**BRIEF**
Give the entries again, word for word.
BEGIN DATA RECORDS
Estimates from a network trained on simulations for materials that may not exist (not simulated directly).

ML-r2SCAN+rVV10 with HSE06 band edges run on 1L WSSe (S side down) supported on Mg(0001) (remark: this method failed a lab check) finished: electron barrier height = 0.34 eV
ML-r2SCAN with HSE06 band edges run on Hf2Tl6P4Se9S12 (space group P1), interstitial Se, in the growth that favours it most (remark: further charges may be stable) finished: ΔHf (EF = E_VBM + Eg/2) = 0.73 eV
AgIn₂PSe₂ [I4̄m2] by ML-DD-RSH-CAM with spin-orbit coupling => estimated VBM–CBM gap 1.10 eV
ordered BeGe₀.₅Si₀.₅N₂ [Pm] by ML-HSE06 => estimated VBM–CBM gap 4.97 eV
ordered Ga₀.₅Al₀.₅Te₀.₅S₀.₅ [P6₃mc] by ML-HSE06 => estimated VBM–CBM gap 1.45 eV
Ba₁₀Pt₂C₂I₉ [Fmm2] by ML-HSE06 => estimated VBM–CBM gap 0.00 eV
C₁₃H₁₃IN₂OS [P1̄] by ML-HSE06 => estimated VBM–CBM gap 3.49 eV
Li₂Y₂FeS₅ [P3m1] by ML-DD-r2SCANH with spin-orbit coupling => estimated VBM–CBM gap 2.23 eV
Hf₈Zr₈C₁₂F₉ [P3̄m1] by ML-HSE06 => estimated VBM–CBM gap 0.00 eV
Fr₃Ce₂YS₆ [C2/m] by ML-HSE06 => estimated VBM–CBM gap 2.77 eV
NaPuF₄ [P4/mmm] by ML-HSE06 => estimated VBM–CBM gap 3.39 eV
ordered In₀.₂₅Ga₀.₇₅P [I4̄2m] by ML-evGW0 => estimated VBM–CBM gap 2.39 eV
Sr₆Bi₂PSe [P2₁/c] by ML-HSE06 => estimated VBM–CBM gap 0.00 eV
Cs₂SbBrI₅ [I4₁/amd] by ML-HSEsol => estimated VBM–CBM gap 0.00 eV
MgSi₁₀B₂O₂₄ [P6₃] by ML-evGW0 => estimated VBM–CBM gap 9.56 eV
Li2SeO3 [P321] by ML-HSE06 => estimated VBM–CBM gap 5.82 eV
Cu₂Co(VO₄)₂ [P4/mnc] by ML-HSE06 => estimated VBM–CBM gap 2.84 eV
CaGa₆Te₁₀ [C2] by ML-DD-RSH-CAM with spin-orbit coupling => estimated VBM–CBM gap 1.74 eV
CuCsTeSe [Cc] by ML-G0W0 from HSE06 with spin-orbit coupling => estimated VBM–CBM gap 1.48 eV
MnBiPdSe₄ [P4/nmm] by ML-HSE06 => estimated VBM–CBM gap 0.00 eV
ZnLa₂S₄ [Pnma] by ML-HSE06 => estimated VBM–CBM gap 3.29 eV
La₇TlTeS₁₀ [P4̄m2] by ML-HSE06 => estimated VBM–CBM gap 0.98 eV
ScBe₂AlGa₂S₈ [P1̄] by ML-HSE06 => estimated VBM–CBM gap 2.68 eV
GeGa₄I₆ [P4/mnc] by ML-HSEsol => estimated VBM–CBM gap 1.35 eV
Ni4Ge3As2O15 [R-3m] by ML-HSE06 => estimated VBM–CBM gap 3.71 eV
Si3H17C17O3 [Cc] by ML-HSE06 => estimated VBM–CBM gap 2.97 eV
END DATA RECORDS
**TASK RESPONSE**
Estimates from a network trained on simulations for materials that may not exist (not simulated directly).

ML-r2SCAN+rVV10 with HSE06 band edges run on 1L WSSe (S side down) supported on Mg(0001) (remark: this method failed a lab check) finished: electron barrier height = 0.34 eV
ML-r2SCAN with HSE06 band edges run on Hf2Tl6P4Se9S12 (space group P1), interstitial Se, in the growth that favours it most (remark: further charges may be stable) finished: ΔHf (EF = E_VBM + Eg/2) = 0.73 eV
AgIn₂PSe₂ [I4̄m2] by ML-DD-RSH-CAM with spin-orbit coupling => estimated VBM–CBM gap 1.10 eV
ordered BeGe₀.₅Si₀.₅N₂ [Pm] by ML-HSE06 => estimated VBM–CBM gap 4.97 eV
ordered Ga₀.₅Al₀.₅Te₀.₅S₀.₅ [P6₃mc] by ML-HSE06 => estimated VBM–CBM gap 1.45 eV
Ba₁₀Pt₂C₂I₉ [Fmm2] by ML-HSE06 => estimated VBM–CBM gap 0.00 eV
C₁₃H₁₃IN₂OS [P1̄] by ML-HSE06 => estimated VBM–CBM gap 3.49 eV
Li₂Y₂FeS₅ [P3m1] by ML-DD-r2SCANH with spin-orbit coupling => estimated VBM–CBM gap 2.23 eV
Hf₈Zr₈C₁₂F₉ [P3̄m1] by ML-HSE06 => estimated VBM–CBM gap 0.00 eV
Fr₃Ce₂YS₆ [C2/m] by ML-HSE06 => estimated VBM–CBM gap 2.77 eV
NaPuF₄ [P4/mmm] by ML-HSE06 => estimated VBM–CBM gap 3.39 eV
ordered In₀.₂₅Ga₀.₇₅P [I4̄2m] by ML-evGW0 => estimated VBM–CBM gap 2.39 eV
Sr₆Bi₂PSe [P2₁/c] by ML-HSE06 => estimated VBM–CBM gap 0.00 eV
Cs₂SbBrI₅ [I4₁/amd] by ML-HSEsol => estimated VBM–CBM gap 0.00 eV
MgSi₁₀B₂O₂₄ [P6₃] by ML-evGW0 => estimated VBM–CBM gap 9.56 eV
Li2SeO3 [P321] by ML-HSE06 => estimated VBM–CBM gap 5.82 eV
Cu₂Co(VO₄)₂ [P4/mnc] by ML-HSE06 => estimated VBM–CBM gap 2.84 eV
CaGa₆Te₁₀ [C2] by ML-DD-RSH-CAM with spin-orbit coupling => estimated VBM–CBM gap 1.74 eV
CuCsTeSe [Cc] by ML-G0W0 from HSE06 with spin-orbit coupling => estimated VBM–CBM gap 1.48 eV
MnBiPdSe₄ [P4/nmm] by ML-HSE06 => estimated VBM–CBM gap 0.00 eV
ZnLa₂S₄ [Pnma] by ML-HSE06 => estimated VBM–CBM gap 3.29 eV
La₇TlTeS₁₀ [P4̄m2] by ML-HSE06 => estimated VBM–CBM gap 0.98 eV
ScBe₂AlGa₂S₈ [P1̄] by ML-HSE06 => estimated VBM–CBM gap 2.68 eV
GeGa₄I₆ [P4/mnc] by ML-HSEsol => estimated VBM–CBM gap 1.35 eV
Ni4Ge3As2O15 [R-3m] by ML-HSE06 => estimated VBM–CBM gap 3.71 eV
Si3H17C17O3 [Cc] by ML-HSE06 => estimated VBM–CBM gap 2.97 eV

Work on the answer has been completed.